▶ Problem to work on
Please reproduce each of the entries below exactly as they appear.

- Opening Delimiter -

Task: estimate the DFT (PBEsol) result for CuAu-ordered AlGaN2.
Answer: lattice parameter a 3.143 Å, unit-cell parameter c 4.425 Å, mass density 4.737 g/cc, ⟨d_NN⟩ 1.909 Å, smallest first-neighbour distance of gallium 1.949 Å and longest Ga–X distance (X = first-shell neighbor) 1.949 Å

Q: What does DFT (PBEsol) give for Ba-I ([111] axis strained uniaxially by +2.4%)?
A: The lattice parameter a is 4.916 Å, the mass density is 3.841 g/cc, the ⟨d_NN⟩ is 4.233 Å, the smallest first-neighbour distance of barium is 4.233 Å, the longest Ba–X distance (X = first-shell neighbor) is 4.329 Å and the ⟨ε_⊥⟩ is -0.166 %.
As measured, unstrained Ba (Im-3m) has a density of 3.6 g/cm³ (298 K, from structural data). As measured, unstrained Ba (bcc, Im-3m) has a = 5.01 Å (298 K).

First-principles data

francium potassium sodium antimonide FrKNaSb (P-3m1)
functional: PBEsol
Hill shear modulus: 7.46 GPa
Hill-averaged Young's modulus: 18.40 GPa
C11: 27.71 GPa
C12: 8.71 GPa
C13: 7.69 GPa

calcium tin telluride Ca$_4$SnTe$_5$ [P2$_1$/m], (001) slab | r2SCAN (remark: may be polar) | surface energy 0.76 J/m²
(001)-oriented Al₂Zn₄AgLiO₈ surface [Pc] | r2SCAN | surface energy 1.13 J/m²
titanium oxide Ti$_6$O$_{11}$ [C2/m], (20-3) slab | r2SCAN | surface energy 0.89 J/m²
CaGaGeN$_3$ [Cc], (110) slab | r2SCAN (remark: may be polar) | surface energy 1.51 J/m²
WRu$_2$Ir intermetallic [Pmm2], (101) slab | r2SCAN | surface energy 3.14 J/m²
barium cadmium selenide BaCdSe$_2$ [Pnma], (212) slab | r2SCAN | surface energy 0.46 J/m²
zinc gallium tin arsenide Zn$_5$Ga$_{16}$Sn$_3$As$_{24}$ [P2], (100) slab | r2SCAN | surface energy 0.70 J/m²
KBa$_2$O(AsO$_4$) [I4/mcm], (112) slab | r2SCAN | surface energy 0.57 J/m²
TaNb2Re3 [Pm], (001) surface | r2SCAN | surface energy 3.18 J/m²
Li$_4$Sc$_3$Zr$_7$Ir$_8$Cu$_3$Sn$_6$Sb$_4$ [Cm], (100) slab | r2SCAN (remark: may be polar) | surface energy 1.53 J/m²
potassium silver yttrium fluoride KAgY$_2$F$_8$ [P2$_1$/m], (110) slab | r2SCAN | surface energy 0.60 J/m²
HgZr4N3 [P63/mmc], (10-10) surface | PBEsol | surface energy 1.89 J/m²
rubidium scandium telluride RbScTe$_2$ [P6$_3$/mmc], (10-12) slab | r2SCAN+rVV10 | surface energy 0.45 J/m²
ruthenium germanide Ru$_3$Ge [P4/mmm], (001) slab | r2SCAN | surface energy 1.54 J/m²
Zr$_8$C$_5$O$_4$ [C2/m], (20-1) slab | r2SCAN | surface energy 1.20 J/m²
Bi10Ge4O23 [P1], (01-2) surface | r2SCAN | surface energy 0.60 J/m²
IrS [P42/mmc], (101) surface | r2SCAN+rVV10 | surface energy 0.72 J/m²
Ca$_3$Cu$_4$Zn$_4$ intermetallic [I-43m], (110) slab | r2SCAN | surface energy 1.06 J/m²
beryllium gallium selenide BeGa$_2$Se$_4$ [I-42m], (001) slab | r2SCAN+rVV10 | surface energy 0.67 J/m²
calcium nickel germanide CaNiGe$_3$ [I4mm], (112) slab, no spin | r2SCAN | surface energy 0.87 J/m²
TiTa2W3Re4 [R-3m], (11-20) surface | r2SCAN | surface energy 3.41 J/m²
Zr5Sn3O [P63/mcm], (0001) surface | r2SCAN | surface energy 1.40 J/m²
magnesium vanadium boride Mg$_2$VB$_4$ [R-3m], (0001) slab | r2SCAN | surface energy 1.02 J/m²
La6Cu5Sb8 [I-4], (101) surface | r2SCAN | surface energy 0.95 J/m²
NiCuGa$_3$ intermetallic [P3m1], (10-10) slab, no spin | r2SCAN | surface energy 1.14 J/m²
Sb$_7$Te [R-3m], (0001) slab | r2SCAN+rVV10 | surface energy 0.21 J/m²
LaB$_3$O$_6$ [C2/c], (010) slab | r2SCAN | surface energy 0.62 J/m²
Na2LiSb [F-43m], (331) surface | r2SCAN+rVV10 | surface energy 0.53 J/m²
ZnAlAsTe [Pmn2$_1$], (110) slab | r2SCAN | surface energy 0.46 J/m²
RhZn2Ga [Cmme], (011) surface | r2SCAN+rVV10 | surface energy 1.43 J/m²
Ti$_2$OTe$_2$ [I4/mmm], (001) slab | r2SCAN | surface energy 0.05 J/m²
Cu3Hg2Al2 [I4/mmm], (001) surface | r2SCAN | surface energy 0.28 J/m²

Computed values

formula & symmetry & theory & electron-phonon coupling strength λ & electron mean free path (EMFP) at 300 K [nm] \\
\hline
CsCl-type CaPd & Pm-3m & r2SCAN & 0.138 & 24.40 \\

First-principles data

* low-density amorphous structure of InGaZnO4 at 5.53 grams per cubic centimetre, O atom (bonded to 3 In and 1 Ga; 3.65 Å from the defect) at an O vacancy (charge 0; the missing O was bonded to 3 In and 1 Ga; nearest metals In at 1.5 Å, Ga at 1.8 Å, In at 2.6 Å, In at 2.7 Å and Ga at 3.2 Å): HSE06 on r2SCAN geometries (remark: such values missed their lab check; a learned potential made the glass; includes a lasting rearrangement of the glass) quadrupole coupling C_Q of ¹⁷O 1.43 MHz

- Closing Delimiter -

▶ Finished task
Task: estimate the DFT (PBEsol) result for CuAu-ordered AlGaN2.
Answer: lattice parameter a 3.143 Å, unit-cell parameter c 4.425 Å, mass density 4.737 g/cc, ⟨d_NN⟩ 1.909 Å, smallest first-neighbour distance of gallium 1.949 Å and longest Ga–X distance (X = first-shell neighbor) 1.949 Å

Q: What does DFT (PBEsol) give for Ba-I ([111] axis strained uniaxially by +2.4%)?
A: The lattice parameter a is 4.916 Å, the mass density is 3.841 g/cc, the ⟨d_NN⟩ is 4.233 Å, the smallest first-neighbour distance of barium is 4.233 Å, the longest Ba–X distance (X = first-shell neighbor) is 4.329 Å and the ⟨ε_⊥⟩ is -0.166 %.
As measured, unstrained Ba (Im-3m) has a density of 3.6 g/cm³ (298 K, from structural data). As measured, unstrained Ba (bcc, Im-3m) has a = 5.01 Å (298 K).

First-principles data

francium potassium sodium antimonide FrKNaSb (P-3m1)
functional: PBEsol
Hill shear modulus: 7.46 GPa
Hill-averaged Young's modulus: 18.40 GPa
C11: 27.71 GPa
C12: 8.71 GPa
C13: 7.69 GPa

calcium tin telluride Ca$_4$SnTe$_5$ [P2$_1$/m], (001) slab | r2SCAN (remark: may be polar) | surface energy 0.76 J/m²
(001)-oriented Al₂Zn₄AgLiO₈ surface [Pc] | r2SCAN | surface energy 1.13 J/m²
titanium oxide Ti$_6$O$_{11}$ [C2/m], (20-3) slab | r2SCAN | surface energy 0.89 J/m²
CaGaGeN$_3$ [Cc], (110) slab | r2SCAN (remark: may be polar) | surface energy 1.51 J/m²
WRu$_2$Ir intermetallic [Pmm2], (101) slab | r2SCAN | surface energy 3.14 J/m²
barium cadmium selenide BaCdSe$_2$ [Pnma], (212) slab | r2SCAN | surface energy 0.46 J/m²
zinc gallium tin arsenide Zn$_5$Ga$_{16}$Sn$_3$As$_{24}$ [P2], (100) slab | r2SCAN | surface energy 0.70 J/m²
KBa$_2$O(AsO$_4$) [I4/mcm], (112) slab | r2SCAN | surface energy 0.57 J/m²
TaNb2Re3 [Pm], (001) surface | r2SCAN | surface energy 3.18 J/m²
Li$_4$Sc$_3$Zr$_7$Ir$_8$Cu$_3$Sn$_6$Sb$_4$ [Cm], (100) slab | r2SCAN (remark: may be polar) | surface energy 1.53 J/m²
potassium silver yttrium fluoride KAgY$_2$F$_8$ [P2$_1$/m], (110) slab | r2SCAN | surface energy 0.60 J/m²
HgZr4N3 [P63/mmc], (10-10) surface | PBEsol | surface energy 1.89 J/m²
rubidium scandium telluride RbScTe$_2$ [P6$_3$/mmc], (10-12) slab | r2SCAN+rVV10 | surface energy 0.45 J/m²
ruthenium germanide Ru$_3$Ge [P4/mmm], (001) slab | r2SCAN | surface energy 1.54 J/m²
Zr$_8$C$_5$O$_4$ [C2/m], (20-1) slab | r2SCAN | surface energy 1.20 J/m²
Bi10Ge4O23 [P1], (01-2) surface | r2SCAN | surface energy 0.60 J/m²
IrS [P42/mmc], (101) surface | r2SCAN+rVV10 | surface energy 0.72 J/m²
Ca$_3$Cu$_4$Zn$_4$ intermetallic [I-43m], (110) slab | r2SCAN | surface energy 1.06 J/m²
beryllium gallium selenide BeGa$_2$Se$_4$ [I-42m], (001) slab | r2SCAN+rVV10 | surface energy 0.67 J/m²
calcium nickel germanide CaNiGe$_3$ [I4mm], (112) slab, no spin | r2SCAN | surface energy 0.87 J/m²
TiTa2W3Re4 [R-3m], (11-20) surface | r2SCAN | surface energy 3.41 J/m²
Zr5Sn3O [P63/mcm], (0001) surface | r2SCAN | surface energy 1.40 J/m²
magnesium vanadium boride Mg$_2$VB$_4$ [R-3m], (0001) slab | r2SCAN | surface energy 1.02 J/m²
La6Cu5Sb8 [I-4], (101) surface | r2SCAN | surface energy 0.95 J/m²
NiCuGa$_3$ intermetallic [P3m1], (10-10) slab, no spin | r2SCAN | surface energy 1.14 J/m²
Sb$_7$Te [R-3m], (0001) slab | r2SCAN+rVV10 | surface energy 0.21 J/m²
LaB$_3$O$_6$ [C2/c], (010) slab | r2SCAN | surface energy 0.62 J/m²
Na2LiSb [F-43m], (331) surface | r2SCAN+rVV10 | surface energy 0.53 J/m²
ZnAlAsTe [Pmn2$_1$], (110) slab | r2SCAN | surface energy 0.46 J/m²
RhZn2Ga [Cmme], (011) surface | r2SCAN+rVV10 | surface energy 1.43 J/m²
Ti$_2$OTe$_2$ [I4/mmm], (001) slab | r2SCAN | surface energy 0.05 J/m²
Cu3Hg2Al2 [I4/mmm], (001) surface | r2SCAN | surface energy 0.28 J/m²

Computed values

formula & symmetry & theory & electron-phonon coupling strength λ & electron mean free path (EMFP) at 300 K [nm] \\
\hline
CsCl-type CaPd & Pm-3m & r2SCAN & 0.138 & 24.40 \\

First-principles data

* low-density amorphous structure of InGaZnO4 at 5.53 grams per cubic centimetre, O atom (bonded to 3 In and 1 Ga; 3.65 Å from the defect) at an O vacancy (charge 0; the missing O was bonded to 3 In and 1 Ga; nearest metals In at 1.5 Å, Ga at 1.8 Å, In at 2.6 Å, In at 2.7 Å and Ga at 3.2 Å): HSE06 on r2SCAN geometries (remark: such values missed their lab check; a learned potential made the glass; includes a lasting rearrangement of the glass) quadrupole coupling C_Q of ¹⁷O 1.43 MHz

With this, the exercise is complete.